# PROBLEM
Throughout the entries below, report every line where "calculated" is found.

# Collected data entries
● ● ●
First-principles data

Crystal; Symmetry; expt.; Functional; Result
AgAsP2Se6; R-3; -; r²SCAN+rVV10; calculated band gap 1.46 eV
Lu3Pd4; R-3; -; r²SCAN; "electric field gradient V_zz at Lu -6.54 ×10²¹ V/m²; asymmetry parameter of the electric field gradient at Lu 0.33; unsigned quadrupole coupling constant (QCC) of Lu 552 MHz; max. NQR freq. (Lu) 117 MHz"
RbSO3F; Pnma; -; r²SCAN; "electron DOS mass m_de 0.56 m_0; CB effective density of states at 300 K 1.1e+19 per cm³; energy difference between the first and second conduction bands 1.41 eV; effective mass of a hole (m*_h) 18 m_0; hole density-of-states effective mass 18 m_0; 300 K effective density of valence-band states N_V 2e+21 per cm³"
Ce3(BO3)2Cl3; P63/m; -; HSE; calculated band gap 4.54 eV
β-YbAlB4; -; band gap = 0 eV (β, a metal, no gap); r²SCAN; calculated band gap 0.00 eV
Pt5AlSb; P4/mmm; -; r²SCAN; "400–700 nm absorption cross section per volume of a sphere in water in the small-particle limit 12 μm²/μm³; 700–1350 nm absorption cross section per volume of a sphere in water in the small-particle limit 2.2 μm²/μm³"
Cu3Au-type Pt3Cd; -; -; r²SCAN; "average Bader volume of Pt 17.1 Å3; average Bader volume of Cd 12.9 Å3"
Zr5TaN6; C2/m; -; r²SCAN; "unscreened free-carrier plasma energy ħω_p 8.09 eV; minimum Drude plasma frequency over polarization directions 7.99 eV; energy of the lowest plasmon mode 3.52 eV; spectral width of the transmission window above the plasmon 0.00 eV; −ε_1/ε_2 at 633 nm 7.7; solar absorptivity of the opaque material 10 %"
Computed values

When Be2SiO4 (phenacite, R-3) is measured, the linear thermal expansion coefficient is 6.36 10⁻⁶/K (298 to 1273 K) and the Grüneisen parameter is 1.02 (high-temperature limit, thermal expansion). With r2SCAN, quasi-harmonic to first order, we obtain for Be2SiO4 in I-4 a mean linear thermal expansion coefficient at 300 K from r2SCAN of 4.1 ppm/°C, a linear thermal expansivity α averaged from 300 K to 1000 K using the r2SCAN meta-GGA of 6.8 ppm/°C, a Grüneisen γ (300 K, r²SCAN) of 0.73 and a constant-volume thermal pressure coefficient at 300 K from the r2SCAN functional of 1.90 MPa/K. With isotropic Eliashberg theory in r2SCAN, we obtain for Sc$_3$CoC$_4$ in Immm (spin-orbit: if heavy) a T$_c$ (iso. Eliashberg, r2SCAN, incl. any SOC correction) of 0.5 K. Calculations on K$_2$Hf$_3$O$_6$(O$_2$) in P2$_1$/m with hybrid DFT (HSE06) (remark: without LO-TO splitting) yield a maximum zone-center phonon frequency (no LO-TO splitting) of 973 cm-1. Calculations on ordered Sn$_{0.5}$Ge$_{0.5}$Se in R3m (temperature: 300, bands: hse06, carriers: holes, doping: 19) with r2SCAN's bands fitted to HSE06's (with spin-orbit coupling) yield a bandgap of the input band structure (HSE06 with SOC) of 0.45 eV.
● ● ●
# ANSWER TO THIS TASK
AgAsP2Se6; R-3; -; r²SCAN+rVV10; calculated band gap 1.46 eV
Ce3(BO3)2Cl3; P63/m; -; HSE; calculated band gap 4.54 eV
β-YbAlB4; -; band gap = 0 eV (β, a metal, no gap); r²SCAN; calculated band gap 0.00 eV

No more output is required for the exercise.